■ EXERCISE REQUIREMENTS: Output exactly the lines that run from the top of the entries to the line holding "TaY2N3; C2/m; r²SCAN;", including both of those lines.

■ DATA FOR THE TASK:

——

compound; space group; method; result
TaY2N3; C2/m; r²SCAN; "spin polarization of the current (negative for minority spin) 0.0 %; lowest Drude plasma frequency in any crystal direction 4.41 eV; highest Drude plasma frequency along any direction 5.26 eV; resistivity–MFP product 14.2 10⁻¹⁶ Ω m²; best-axis ρλ product 12.6 10⁻¹⁶ Ω m²; product of bulk resistivity and mean free path along the least favourable axis 16.1 10⁻¹⁶ Ω m²"
La5B2N6; C2/m; r2SCAN+rVV10; "spin polarization of the current (negative for minority spin) 0.0 %; rms electron velocity at the Fermi level 4.90 10⁵ m/s; lowest Drude plasma frequency in any crystal direction 1.15 eV; resistivity–MFP product 64.9 10⁻¹⁶ Ω m²; best-axis ρλ product 35.3 10⁻¹⁶ Ω m²; product of bulk resistivity and mean free path along the least favourable axis 170.3 10⁻¹⁶ Ω m²"
NbHfSb; Pnma; r²SCAN; "spin polarization of the current (negative for minority spin) 0.0 %; lowest Drude plasma frequency in any crystal direction 2.66 eV; highest Drude plasma frequency along any direction 3.42 eV; resistivity–MFP product 22.2 10⁻¹⁶ Ω m²; best-axis ρλ product 18.7 10⁻¹⁶ Ω m²; product of bulk resistivity and mean free path along the least favourable axis 29.0 10⁻¹⁶ Ω m²"
RuNiLiGe; P4_2/mmc; r²SCAN; "spin polarization of the current (negative for minority spin) 0.0 %; lowest Drude plasma frequency in any crystal direction 3.96 eV; highest Drude plasma frequency along any direction 5.55 eV; resistivity–MFP product 11.6 10⁻¹⁶ Ω m²; best-axis ρλ product 10.1 10⁻¹⁶ Ω m²; product of bulk resistivity and mean free path along the least favourable axis 16.6 10⁻¹⁶ Ω m²"
Mo3ScC3; Pm-3m; r²SCAN; "spin polarization of the current (negative for minority spin) 0.0 %; lowest Drude plasma frequency in any crystal direction 4.17 eV; highest Drude plasma frequency along any direction 4.17 eV; mean resistivity scaling figure of merit ρ_0λ 14.2 10⁻¹⁶ Ω m²; best-axis ρλ product 14.2 10⁻¹⁶ Ω m²; product of bulk resistivity and mean free path along the least favourable axis 14.2 10⁻¹⁶ Ω m²"
Zr2P3Se; P4mm; r2SCAN+rVV10; "spin polarization of the current (negative for minority spin) 0.0 %; rms electron velocity at the Fermi level 9.37 10⁵ m/s; lowest Drude plasma frequency in any crystal direction 1.37 eV; resistivity–MFP product 21.6 10⁻¹⁶ Ω m²; best-axis ρλ product 15.0 10⁻¹⁶ Ω m²; product of bulk resistivity and mean free path along the least favourable axis 187.6 10⁻¹⁶ Ω m²"
CuScGe; P-62m; r²SCAN; "spin polarization of the current (negative for minority spin) 0.0 %; lowest Drude plasma frequency in any crystal direction 1.47 eV; highest Drude plasma frequency along any direction 2.42 eV; resistivity–MFP product 56.0 10⁻¹⁶ Ω m²; best-axis ρλ product 34.5 10⁻¹⁶ Ω m²; product of bulk resistivity and mean free path along the least favourable axis 81.2 10⁻¹⁶ Ω m²"
Zr3Te; I-4; r²SCAN; "spin polarization of the current (negative for minority spin) 0.0 %; lowest Drude plasma frequency in any crystal direction 1.20 eV; highest Drude plasma frequency along any direction 1.44 eV; resistivity–MFP product 44.4 10⁻¹⁶ Ω m²; best-axis ρλ product 40.8 10⁻¹⁶ Ω m²; product of bulk resistivity and mean free path along the least favourable axis 53.8 10⁻¹⁶ Ω m²"
C15 Rh2La; -; r²SCAN; spin polarization of the current (negative for minority spin) 0.0 %
PaUCo2; P2221; r²SCAN; "spin polarization of the current (negative for minority spin) 0.0 %; lowest Drude plasma frequency in any crystal direction 2.27 eV; highest Drude plasma frequency along any direction 2.63 eV; resistivity–MFP product 17.3 10⁻¹⁶ Ω m²; best-axis ρλ product 15.1 10⁻¹⁶ Ω m²; product of bulk resistivity and mean free path along the least favourable axis 20.1 10⁻¹⁶ Ω m²"
YZn3; Pnma; r2SCAN+rVV10; "spin polarization of the current (negative for minority spin) 0.0 %; rms electron velocity at the Fermi level 4.82 10⁵ m/s; lowest Drude plasma frequency in any crystal direction 3.23 eV; resistivity–MFP product 17.4 10⁻¹⁶ Ω m²; best-axis ρλ product 13.8 10⁻¹⁶ Ω m²; product of bulk resistivity and mean free path along the least favourable axis 24.5 10⁻¹⁶ Ω m²"
Ba2N2Cl; C2/c; r2SCAN+rVV10; "spin polarization of the current (negative for minority spin) 1 %; rms electron velocity at the Fermi level 4.02 10⁵ m/s; lowest Drude plasma frequency in any crystal direction 0.23 eV; resistivity–MFP product 43.4 10⁻¹⁶ Ω m²; best-axis ρλ product 17.7 10⁻¹⁶ Ω m²; maximum plasma frequency 3.99 eV"
B2 CdSc; -; r²SCAN; "spin polarization of the current (negative for minority spin) 0.0 %; lowest Drude plasma frequency in any crystal direction 4.41 eV; highest Drude plasma frequency along any direction 4.41 eV; resistivity–MFP product 11.8 10⁻¹⁶ Ω m²; best-axis ρλ product 11.8 10⁻¹⁶ Ω m²; product of bulk resistivity and mean free path along the least favourable axis 11.8 10⁻¹⁶ Ω m²"
Al2KGe; P4/nmm; r²SCAN; "spin polarization of the current (negative for minority spin) 0.0 %; lowest Drude plasma frequency in any crystal direction 0.18 eV; highest Drude plasma frequency along any direction 4.96 eV; resistivity–MFP product 25.3 10⁻¹⁶ Ω m²; best-axis ρλ product 16.9 10⁻¹⁶ Ω m²; rms electron velocity at the Fermi level 7.35 10⁵ m/s"
HgGa3; R-3m; r2SCAN+rVV10; "spin polarization of the current (negative for minority spin) 0.0 %; rms electron velocity at the Fermi level 12.45 10⁵ m/s; lowest Drude plasma frequency in any crystal direction 7.26 eV; resistivity–MFP product 9.8 10⁻¹⁶ Ω m²; best-axis ρλ product 8.7 10⁻¹⁶ Ω m²; product of bulk resistivity and mean free path along the least favourable axis 12.8 10⁻¹⁶ Ω m²"
Pd5Th3; P-62m; r2SCAN+rVV10; "spin polarization of the current (negative for minority spin) 0.0 %; rms electron velocity at the Fermi level 4.25 10⁵ m/s; lowest Drude plasma frequency in any crystal direction 3.07 eV; resistivity–MFP product 19.0 10⁻¹⁶ Ω m²; best-axis ρλ product 14.4 10⁻¹⁶ Ω m²; product of bulk resistivity and mean free path along the least favourable axis 22.7 10⁻¹⁶ Ω m²"
Ni3B; Pnma; r²SCAN; "spin polarization of the current (negative for minority spin) 0.0 %; lowest Drude plasma frequency in any crystal direction 2.73 eV; highest Drude plasma frequency along any direction 3.82 eV; resistivity–MFP product 10.9 10⁻¹⁶ Ω m²; best-axis ρλ product 8.8 10⁻¹⁶ Ω m²; product of bulk resistivity and mean free path along the least favourable axis 17.1 10⁻¹⁶ Ω m²"
CaIn5N2; P-3m1; r2SCAN+rVV10; "spin polarization of the current (negative for minority spin) 0.0 %; rms electron velocity at the Fermi level 7.52 10⁵ m/s; lowest Drude plasma frequency in any crystal direction 1.12 eV; resistivity–MFP product 27.0 10⁻¹⁶ Ω m²; best-axis ρλ product 18.9 10⁻¹⁶ Ω m²; product of bulk resistivity and mean free path along the least favourable axis 186.0 10⁻¹⁶ Ω m²"
MnNiGaGe2; P4/nmm; r²SCAN; "spin polarization of the current (negative for minority spin) 0.0 %; lowest Drude plasma frequency in any crystal direction 1.84 eV; highest Drude plasma frequency along any direction 4.82 eV; resistivity–MFP product 16.5 10⁻¹⁶ Ω m²; best-axis ρλ product 11.9 10⁻¹⁶ Ω m²; product of bulk resistivity and mean free path along the least favourable axis 71.6 10⁻¹⁶ Ω m²"
Ca2Y3Ge3; P63/mcm; r²SCAN; "spin polarization of the current (negative for minority spin) 35 %; lowest Drude plasma frequency in any crystal direction 0.99 eV; highest Drude plasma frequency along any direction 1.03 eV; resistivity–MFP product 177.8 10⁻¹⁶ Ω m²; best-axis ρλ product 174.7 10⁻¹⁶ Ω m²; product of bulk resistivity and mean free path along the least favourable axis 184.2 10⁻¹⁶ Ω m²"
Ga5Mg2; I4/mmm; r²SCAN; "spin polarization of the current (negative for minority spin) 0.0 %; lowest Drude plasma frequency in any crystal direction 3.77 eV; highest Drude plasma frequency along any direction 5.36 eV; resistivity–MFP product 20.1 10⁻¹⁶ Ω m²; best-axis ρλ product 17.1 10⁻¹⁶ Ω m²; product of bulk resistivity and mean free path along the least favourable axis 30.4 10⁻¹⁶ Ω m²"
Pt4PaTh2; I-42d; r²SCAN; "spin polarization of the current (negative for minority spin) 0.0 %; lowest Drude plasma frequency in any crystal direction 1.96 eV; highest Drude plasma frequency along any direction 2.36 eV; resistivity–MFP product 24.4 10⁻¹⁶ Ω m²; best-axis ρλ product 19.0 10⁻¹⁶ Ω m²; product of bulk resistivity and mean free path along the least favourable axis 28.5 10⁻¹⁶ Ω m²"
Sc2BC2; I4/mmm; r²SCAN; "spin polarization of the current (negative for minority spin) 0.0 %; lowest Drude plasma frequency in any crystal direction 2.94 eV; highest Drude plasma frequency along any direction 5.34 eV; resistivity–MFP product 15.6 10⁻¹⁶ Ω m²; best-axis ρλ product 10.5 10⁻¹⁶ Ω m²; product of bulk resistivity and mean free path along the least favourable axis 20.6 10⁻¹⁶ Ω m²"
IrBa3N3; P6_3/m; GGA-PBEsol; "spin polarization of the current (negative for minority spin) 0.0 %; ħω_p,max − ħω_p,min 2.86 eV"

——

■ FINISHED TASK:
compound; space group; method; result
TaY2N3; C2/m; r²SCAN; "spin polarization of the current (negative for minority spin) 0.0 %; lowest Drude plasma frequency in any crystal direction 4.41 eV; highest Drude plasma frequency along any direction 5.26 eV; resistivity–MFP product 14.2 10⁻¹⁶ Ω m²; best-axis ρλ product 12.6 10⁻¹⁶ Ω m²; product of bulk resistivity and mean free path along the least favourable axis 16.1 10⁻¹⁶ Ω m²"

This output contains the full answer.